▸ **What is required**: Would you please copy the part of the material below that opens with the line containing "ZrB2(10-11) on F-43m" and closes with the line containing "charges may be"? Copy it exactly, and only it.

**** Material supplied ****

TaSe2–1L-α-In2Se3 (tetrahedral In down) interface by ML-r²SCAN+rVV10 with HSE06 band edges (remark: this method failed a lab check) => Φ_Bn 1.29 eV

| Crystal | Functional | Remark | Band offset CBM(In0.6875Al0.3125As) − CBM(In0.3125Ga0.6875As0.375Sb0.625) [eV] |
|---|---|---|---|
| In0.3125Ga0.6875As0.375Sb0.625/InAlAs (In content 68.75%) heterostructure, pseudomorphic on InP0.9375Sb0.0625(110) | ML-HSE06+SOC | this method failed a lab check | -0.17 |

****
**** Material supplied ****

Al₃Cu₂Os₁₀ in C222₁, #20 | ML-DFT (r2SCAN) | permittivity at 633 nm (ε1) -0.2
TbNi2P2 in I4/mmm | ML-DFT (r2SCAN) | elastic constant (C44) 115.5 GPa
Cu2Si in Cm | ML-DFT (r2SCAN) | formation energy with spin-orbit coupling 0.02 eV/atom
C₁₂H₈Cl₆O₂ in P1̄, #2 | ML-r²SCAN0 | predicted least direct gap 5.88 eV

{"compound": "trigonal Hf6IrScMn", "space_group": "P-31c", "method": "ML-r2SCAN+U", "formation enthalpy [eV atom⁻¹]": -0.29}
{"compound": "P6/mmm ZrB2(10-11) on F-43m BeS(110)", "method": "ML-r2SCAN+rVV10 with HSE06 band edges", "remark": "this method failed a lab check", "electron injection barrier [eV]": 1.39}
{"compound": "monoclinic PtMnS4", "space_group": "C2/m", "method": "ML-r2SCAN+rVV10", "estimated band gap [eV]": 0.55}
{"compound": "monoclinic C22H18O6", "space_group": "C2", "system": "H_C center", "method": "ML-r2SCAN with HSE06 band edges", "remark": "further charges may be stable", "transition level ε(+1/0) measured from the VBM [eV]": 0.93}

****
**** Material supplied ****

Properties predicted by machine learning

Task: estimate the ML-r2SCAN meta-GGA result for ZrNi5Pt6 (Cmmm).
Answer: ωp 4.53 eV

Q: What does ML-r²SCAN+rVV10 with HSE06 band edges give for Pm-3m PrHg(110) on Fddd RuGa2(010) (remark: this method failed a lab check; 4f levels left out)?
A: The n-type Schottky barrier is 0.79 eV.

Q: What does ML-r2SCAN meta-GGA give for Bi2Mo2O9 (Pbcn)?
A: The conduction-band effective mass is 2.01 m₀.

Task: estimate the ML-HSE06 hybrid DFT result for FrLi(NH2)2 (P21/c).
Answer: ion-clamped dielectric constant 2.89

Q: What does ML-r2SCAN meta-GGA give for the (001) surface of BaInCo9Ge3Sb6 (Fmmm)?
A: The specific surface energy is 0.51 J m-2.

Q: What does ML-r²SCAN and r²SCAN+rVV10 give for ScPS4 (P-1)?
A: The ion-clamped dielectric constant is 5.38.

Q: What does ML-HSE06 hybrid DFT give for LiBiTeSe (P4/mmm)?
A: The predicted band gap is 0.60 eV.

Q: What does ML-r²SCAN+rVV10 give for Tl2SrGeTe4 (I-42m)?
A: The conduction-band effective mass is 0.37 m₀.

****

▸ **Written answer**:
{"compound": "P6/mmm ZrB2(10-11) on F-43m BeS(110)", "method": "ML-r2SCAN+rVV10 with HSE06 band edges", "remark": "this method failed a lab check", "electron injection barrier [eV]": 1.39}
{"compound": "monoclinic PtMnS4", "space_group": "C2/m", "method": "ML-r2SCAN+rVV10", "estimated band gap [eV]": 0.55}
{"compound": "monoclinic C22H18O6", "space_group": "C2", "system": "H_C center", "method": "ML-r2SCAN with HSE06 band edges", "remark": "further charges may be stable", "transition level ε(+1/0) measured from the VBM [eV]": 0.93}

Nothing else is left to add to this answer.